__AIM OF THE TASK__: For the data below, give again exactly the lines from the one containing "With DFT (r2SCAN), we obtain for the (10-14)" through the one containing "Calculations on the (10-10)", both ends included, and no others.
***** DATA PROVIDED
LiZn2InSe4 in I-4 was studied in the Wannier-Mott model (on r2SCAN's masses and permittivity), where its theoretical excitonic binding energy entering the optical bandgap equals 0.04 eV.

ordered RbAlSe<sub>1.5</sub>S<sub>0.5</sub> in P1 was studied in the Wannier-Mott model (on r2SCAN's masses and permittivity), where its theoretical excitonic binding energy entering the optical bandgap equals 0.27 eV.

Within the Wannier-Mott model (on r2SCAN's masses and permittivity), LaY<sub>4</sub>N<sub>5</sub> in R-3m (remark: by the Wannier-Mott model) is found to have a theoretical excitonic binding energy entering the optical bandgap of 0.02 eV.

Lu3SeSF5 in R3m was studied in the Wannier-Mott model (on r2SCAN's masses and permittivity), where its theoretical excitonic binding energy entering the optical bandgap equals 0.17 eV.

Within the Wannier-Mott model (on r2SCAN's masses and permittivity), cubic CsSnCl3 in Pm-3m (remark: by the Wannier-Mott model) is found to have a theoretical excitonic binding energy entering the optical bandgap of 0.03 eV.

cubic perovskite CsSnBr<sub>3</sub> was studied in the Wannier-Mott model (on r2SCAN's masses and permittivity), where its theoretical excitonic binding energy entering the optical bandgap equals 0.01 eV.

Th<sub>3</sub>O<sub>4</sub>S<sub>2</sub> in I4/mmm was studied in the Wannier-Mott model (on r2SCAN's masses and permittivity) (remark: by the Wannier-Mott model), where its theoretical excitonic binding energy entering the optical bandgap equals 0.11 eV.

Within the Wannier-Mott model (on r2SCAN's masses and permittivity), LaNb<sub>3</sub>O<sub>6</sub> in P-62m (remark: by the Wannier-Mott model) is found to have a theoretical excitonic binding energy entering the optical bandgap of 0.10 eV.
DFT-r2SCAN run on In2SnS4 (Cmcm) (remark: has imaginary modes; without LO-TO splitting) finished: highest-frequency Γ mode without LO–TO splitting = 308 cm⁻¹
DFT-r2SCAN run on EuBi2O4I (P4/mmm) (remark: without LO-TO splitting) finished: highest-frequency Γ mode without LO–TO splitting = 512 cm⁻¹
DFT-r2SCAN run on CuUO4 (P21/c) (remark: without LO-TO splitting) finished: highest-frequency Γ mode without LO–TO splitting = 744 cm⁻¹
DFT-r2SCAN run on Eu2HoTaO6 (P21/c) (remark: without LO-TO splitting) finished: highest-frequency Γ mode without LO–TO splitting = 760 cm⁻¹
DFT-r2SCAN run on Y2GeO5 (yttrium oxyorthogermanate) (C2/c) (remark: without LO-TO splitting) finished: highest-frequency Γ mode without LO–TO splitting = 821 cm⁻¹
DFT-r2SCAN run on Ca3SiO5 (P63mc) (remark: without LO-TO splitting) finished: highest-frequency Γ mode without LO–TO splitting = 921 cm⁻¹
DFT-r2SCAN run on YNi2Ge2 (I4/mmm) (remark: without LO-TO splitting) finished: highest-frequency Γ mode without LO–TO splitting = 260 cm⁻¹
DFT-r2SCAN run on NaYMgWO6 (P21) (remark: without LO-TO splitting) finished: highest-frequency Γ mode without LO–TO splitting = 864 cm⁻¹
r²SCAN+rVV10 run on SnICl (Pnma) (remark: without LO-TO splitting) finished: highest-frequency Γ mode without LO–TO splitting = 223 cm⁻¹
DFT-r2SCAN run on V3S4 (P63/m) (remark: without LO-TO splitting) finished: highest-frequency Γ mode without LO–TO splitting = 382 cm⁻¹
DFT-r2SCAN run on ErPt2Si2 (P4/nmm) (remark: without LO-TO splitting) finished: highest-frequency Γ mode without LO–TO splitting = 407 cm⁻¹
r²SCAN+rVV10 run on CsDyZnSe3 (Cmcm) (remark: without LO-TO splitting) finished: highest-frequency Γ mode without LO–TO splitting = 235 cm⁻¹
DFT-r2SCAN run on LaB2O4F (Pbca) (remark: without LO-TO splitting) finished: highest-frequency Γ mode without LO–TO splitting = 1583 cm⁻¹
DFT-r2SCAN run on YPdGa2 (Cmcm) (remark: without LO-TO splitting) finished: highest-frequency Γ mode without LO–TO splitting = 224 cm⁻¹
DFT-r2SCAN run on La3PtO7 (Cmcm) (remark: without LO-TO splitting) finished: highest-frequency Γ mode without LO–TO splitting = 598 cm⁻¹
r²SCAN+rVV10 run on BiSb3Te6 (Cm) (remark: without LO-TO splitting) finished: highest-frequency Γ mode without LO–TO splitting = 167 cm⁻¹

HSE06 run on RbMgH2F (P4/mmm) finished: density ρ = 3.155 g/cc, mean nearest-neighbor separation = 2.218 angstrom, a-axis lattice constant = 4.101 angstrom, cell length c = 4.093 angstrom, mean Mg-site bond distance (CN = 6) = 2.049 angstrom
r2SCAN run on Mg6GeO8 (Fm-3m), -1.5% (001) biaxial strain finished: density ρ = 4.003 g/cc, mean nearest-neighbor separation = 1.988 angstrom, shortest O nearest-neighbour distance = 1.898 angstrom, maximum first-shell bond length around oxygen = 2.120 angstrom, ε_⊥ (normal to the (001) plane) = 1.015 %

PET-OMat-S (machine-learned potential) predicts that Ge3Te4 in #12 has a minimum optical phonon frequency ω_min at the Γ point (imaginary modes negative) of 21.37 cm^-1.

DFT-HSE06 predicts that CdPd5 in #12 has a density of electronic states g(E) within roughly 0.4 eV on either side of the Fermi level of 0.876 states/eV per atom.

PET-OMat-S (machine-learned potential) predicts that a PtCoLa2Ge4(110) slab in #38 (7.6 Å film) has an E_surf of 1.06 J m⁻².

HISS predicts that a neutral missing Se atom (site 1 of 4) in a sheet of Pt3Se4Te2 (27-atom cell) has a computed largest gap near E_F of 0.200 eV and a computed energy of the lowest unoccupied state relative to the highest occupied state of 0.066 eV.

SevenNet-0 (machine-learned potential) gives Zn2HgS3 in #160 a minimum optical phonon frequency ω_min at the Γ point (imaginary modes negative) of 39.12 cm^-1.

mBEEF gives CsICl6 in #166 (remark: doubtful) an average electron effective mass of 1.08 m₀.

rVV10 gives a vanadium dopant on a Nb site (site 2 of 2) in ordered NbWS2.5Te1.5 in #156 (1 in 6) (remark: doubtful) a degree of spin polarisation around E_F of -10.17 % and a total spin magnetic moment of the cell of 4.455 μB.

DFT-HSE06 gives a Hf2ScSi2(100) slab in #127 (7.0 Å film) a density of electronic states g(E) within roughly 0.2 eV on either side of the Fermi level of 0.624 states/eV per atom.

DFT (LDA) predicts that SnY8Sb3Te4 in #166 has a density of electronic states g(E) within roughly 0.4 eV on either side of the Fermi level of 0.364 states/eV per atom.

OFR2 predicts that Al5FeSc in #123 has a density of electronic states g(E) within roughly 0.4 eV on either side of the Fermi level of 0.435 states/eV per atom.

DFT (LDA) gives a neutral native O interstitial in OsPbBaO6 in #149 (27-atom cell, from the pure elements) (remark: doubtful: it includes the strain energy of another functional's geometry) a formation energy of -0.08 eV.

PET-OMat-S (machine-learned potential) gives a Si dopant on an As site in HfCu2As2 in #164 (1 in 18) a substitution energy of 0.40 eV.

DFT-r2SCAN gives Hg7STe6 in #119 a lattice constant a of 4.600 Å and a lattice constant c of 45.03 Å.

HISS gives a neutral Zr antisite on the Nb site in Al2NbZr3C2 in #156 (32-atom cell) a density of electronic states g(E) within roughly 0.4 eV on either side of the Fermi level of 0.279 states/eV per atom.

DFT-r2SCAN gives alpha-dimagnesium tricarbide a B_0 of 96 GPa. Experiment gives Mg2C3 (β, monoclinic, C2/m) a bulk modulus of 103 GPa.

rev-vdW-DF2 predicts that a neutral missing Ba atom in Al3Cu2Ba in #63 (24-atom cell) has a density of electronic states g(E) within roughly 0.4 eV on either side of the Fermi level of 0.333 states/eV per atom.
**********
***** DATA PROVIDED
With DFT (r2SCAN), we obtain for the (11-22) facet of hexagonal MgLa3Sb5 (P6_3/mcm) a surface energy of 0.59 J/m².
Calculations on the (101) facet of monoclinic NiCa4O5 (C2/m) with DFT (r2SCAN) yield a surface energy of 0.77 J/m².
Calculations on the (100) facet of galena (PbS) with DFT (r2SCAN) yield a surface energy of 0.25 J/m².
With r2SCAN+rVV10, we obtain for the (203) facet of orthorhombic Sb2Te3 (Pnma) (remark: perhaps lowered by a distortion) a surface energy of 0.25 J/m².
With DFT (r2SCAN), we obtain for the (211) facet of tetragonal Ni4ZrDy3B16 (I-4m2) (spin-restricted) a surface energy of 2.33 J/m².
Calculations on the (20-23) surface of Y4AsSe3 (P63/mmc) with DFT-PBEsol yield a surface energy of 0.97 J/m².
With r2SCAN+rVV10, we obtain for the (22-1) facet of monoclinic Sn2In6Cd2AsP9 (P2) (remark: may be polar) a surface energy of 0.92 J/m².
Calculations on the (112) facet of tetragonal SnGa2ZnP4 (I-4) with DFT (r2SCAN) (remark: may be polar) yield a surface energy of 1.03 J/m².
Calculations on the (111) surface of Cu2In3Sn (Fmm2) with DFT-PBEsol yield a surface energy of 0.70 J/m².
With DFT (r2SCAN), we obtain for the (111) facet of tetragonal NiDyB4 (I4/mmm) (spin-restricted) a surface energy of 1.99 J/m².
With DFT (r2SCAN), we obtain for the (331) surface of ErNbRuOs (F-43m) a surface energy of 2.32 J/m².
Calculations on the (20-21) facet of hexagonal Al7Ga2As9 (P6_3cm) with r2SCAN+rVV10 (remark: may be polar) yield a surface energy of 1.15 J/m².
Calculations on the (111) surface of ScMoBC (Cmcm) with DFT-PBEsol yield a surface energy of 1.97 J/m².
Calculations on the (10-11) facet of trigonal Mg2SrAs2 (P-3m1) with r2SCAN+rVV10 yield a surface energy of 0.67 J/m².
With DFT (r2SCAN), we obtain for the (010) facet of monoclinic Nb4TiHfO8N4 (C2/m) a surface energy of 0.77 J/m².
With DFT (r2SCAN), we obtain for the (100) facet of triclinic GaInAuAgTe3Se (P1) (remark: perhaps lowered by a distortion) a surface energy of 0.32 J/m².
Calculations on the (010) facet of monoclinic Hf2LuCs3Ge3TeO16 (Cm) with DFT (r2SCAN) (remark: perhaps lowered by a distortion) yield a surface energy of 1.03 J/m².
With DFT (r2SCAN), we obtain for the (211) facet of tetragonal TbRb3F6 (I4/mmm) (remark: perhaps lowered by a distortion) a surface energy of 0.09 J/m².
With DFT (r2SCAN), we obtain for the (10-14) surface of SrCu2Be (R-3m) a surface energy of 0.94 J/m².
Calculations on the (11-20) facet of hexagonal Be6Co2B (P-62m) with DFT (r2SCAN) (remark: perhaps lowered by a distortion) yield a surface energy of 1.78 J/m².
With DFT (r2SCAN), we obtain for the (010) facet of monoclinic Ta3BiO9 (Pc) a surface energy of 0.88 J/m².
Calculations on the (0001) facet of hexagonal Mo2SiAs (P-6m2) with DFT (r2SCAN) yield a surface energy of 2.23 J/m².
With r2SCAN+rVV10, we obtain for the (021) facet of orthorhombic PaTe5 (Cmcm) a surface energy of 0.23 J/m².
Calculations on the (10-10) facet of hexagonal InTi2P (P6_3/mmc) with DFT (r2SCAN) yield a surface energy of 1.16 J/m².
**********
__RESPONSE TO THIS EXERCISE__:
With DFT (r2SCAN), we obtain for the (10-14) surface of SrCu2Be (R-3m) a surface energy of 0.94 J/m².
Calculations on the (11-20) facet of hexagonal Be6Co2B (P-62m) with DFT (r2SCAN) (remark: perhaps lowered by a distortion) yield a surface energy of 1.78 J/m².
With DFT (r2SCAN), we obtain for the (010) facet of monoclinic Ta3BiO9 (Pc) a surface energy of 0.88 J/m².
Calculations on the (0001) facet of hexagonal Mo2SiAs (P-6m2) with DFT (r2SCAN) yield a surface energy of 2.23 J/m².
With r2SCAN+rVV10, we obtain for the (021) facet of orthorhombic PaTe5 (Cmcm) a surface energy of 0.23 J/m².
Calculations on the (10-10) facet of hexagonal InTi2P (P6_3/mmc) with DFT (r2SCAN) yield a surface energy of 1.16 J/m².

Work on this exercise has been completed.